From the entries below, tally how many lines contain "r²SCAN" and report only that figure.

Top of Available records

Simulation summary

We ran DFT-r2SCAN on the (11-20) face of CdIn4As4Se [R3m, no. 160] (film 6.5 angstroms in thickness) and found that its γ_surf is 0.57 J/m^2.
When the (100) face of CoNiGe [Pmc21, no. 26] (film 9.4 angstroms in thickness) is calculated with DFT (LDA) (remark: doubtful: it includes the strain energy of another functional's geometry), the γ_surf is 2.55 J/m^2.
When the (100) face of NbW [P4/nmm, no. 129] (film 11.3 angstroms in thickness) is calculated with DFT-HSE06 (remark: doubtful: it includes the strain energy of another functional's geometry), the γ_surf is 2.98 J/m^2.
We ran DFT (LDA) on the (111) face of Ti3Te [Pm-3m, no. 221] (film 14.1 angstroms in thickness) (remark: doubtful: it includes the strain energy of another functional's geometry) and found that its γ_surf is 1.50 J/m^2.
[r2SCAN+rVV10] Rb1 Sc1 Te2 (space group P63/mmc): bulk modulus = 34 GPa
[r²SCAN] Ga3 Ru4 Ti1 (space group I4/mmm): bulk modulus = 230 GPa
[r²SCAN] MS2-lithium monoboride: bulk modulus = 36 GPa
[r2SCAN+U] Gd3Cu2Al3O12 (space group Ia-3d): bulk modulus = 171 GPa
[r2SCAN+rVV10] Cd3 Li2 P4 Sn1 (space group I-42m): bulk modulus = 63 GPa
[r²SCAN] Si4N5 (space group C2/m): bulk modulus = 199 GPa
[r²SCAN] Ba7 La1 O24 W4 Zn4 (space group P-43m): bulk modulus = 143 GPa
[r²SCAN] KAg2SbO4 (space group P4122): bulk modulus = 82 GPa
[r2SCAN+rVV10] Ta2 Te1 W1 (space group P4/nmm): bulk modulus = 95 GPa
[r²SCAN] Al1 B1 Mn2 (space group P63/mmc): bulk modulus = 107 GPa
[r²SCAN] neptunium diboride (NpB2) (space group P6/mmm): bulk modulus = 160 GPa
[r2SCAN+U] Mg5 Mn1 O6 (space group C2/m): bulk modulus = 165 GPa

With r2SCAN+rVV10, we obtain for an unsupported w-ZnO(101̄0) film (P6_3mc, 6 cation layers) (2×1 cell, with 3 HF taken up on each face per 34 Å² cell) (remark: not checked against measurements) a surface stress along the cell's 6.46 Å edge (positive if tensile) of 0.38 N/m, a surface stress perpendicular to the cell's 6.46 Å edge (positive if tensile) of -0.46 N/m and a magnitude of the shear surface stress along the cell's 6.46 Å edge of 0.04 N/m.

Bottom of Available records

_Exercise answer_.
7